WHAT THE EXERCISE ASKS
Please write out, exactly as they appear, the line containing "CoCu 210 1.06" and every line after it to the end of the records, and nothing more.

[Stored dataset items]
··········

Output of a DFT surrogate for possibly hypothetical materials

formula  theory  remark  static relative permittivity
amorphous Si66Mg24Y10 oxide  ML-r²SCAN  a learned potential made the glass  6.49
Estimates, from a fitted model

# ML-estimated elastic constant C11 [GPa]; ML-estimated thermal conductivity [W/(cm K)]
Cu0.85Pd0.15 190 2.25
WAu2 320 0.329
Cu8Ge 190 0.85
MgAl 80 1.24
In0.63Sc0.37P 100 0.068
Fm-3m Ba0.9Lu0.1 16 0.0309
CoCu 210 1.06
TiAg8 140 0.389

Output of a DFT surrogate for real and hypothetical materials (not calculations)

Calculations on DySnO3Cl (P2/c) with ML-r²SCAN+rVV10 shifted to the HSE06 gap yield a long-wavelength birefringence of 0.052.
With ML-r²SCAN with HSE06 band edges, we obtain for c-BN(001) contacted by VP (remark: this method failed a lab check) a p-type Schottky barrier height of 2.72 eV.
Calculations on RaLa2S4 (Cmcm) with ML-PBE0 yield a total magnetic moment per atom of 0.000 Bohr magnetons per atom.
With ML-r²SCAN+rVV10, we obtain for C5H9NS4 (Ibam) a mdh* of 6.4 m_0.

··········

TASK RESPONSE
CoCu 210 1.06
TiAg8 140 0.389

Output of a DFT surrogate for real and hypothetical materials (not calculations)

Calculations on DySnO3Cl (P2/c) with ML-r²SCAN+rVV10 shifted to the HSE06 gap yield a long-wavelength birefringence of 0.052.
With ML-r²SCAN with HSE06 band edges, we obtain for c-BN(001) contacted by VP (remark: this method failed a lab check) a p-type Schottky barrier height of 2.72 eV.
Calculations on RaLa2S4 (Cmcm) with ML-PBE0 yield a total magnetic moment per atom of 0.000 Bohr magnetons per atom.
With ML-r²SCAN+rVV10, we obtain for C5H9NS4 (Ibam) a mdh* of 6.4 m_0.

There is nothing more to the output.